*TASK ITEM*:
Which lines of the data below contain "reaction"? Please show them all.
-=-=-
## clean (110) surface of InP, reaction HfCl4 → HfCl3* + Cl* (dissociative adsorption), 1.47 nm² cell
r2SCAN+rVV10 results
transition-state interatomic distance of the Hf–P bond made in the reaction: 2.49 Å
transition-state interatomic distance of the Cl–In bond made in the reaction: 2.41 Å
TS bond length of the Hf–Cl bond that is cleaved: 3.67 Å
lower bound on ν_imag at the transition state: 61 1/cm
-=-=-
*RESPONSE TO THE EXERCISE*:
## clean (110) surface of InP, reaction HfCl4 → HfCl3* + Cl* (dissociative adsorption), 1.47 nm² cell
transition-state interatomic distance of the Hf–P bond made in the reaction: 2.49 Å
transition-state interatomic distance of the Cl–In bond made in the reaction: 2.41 Å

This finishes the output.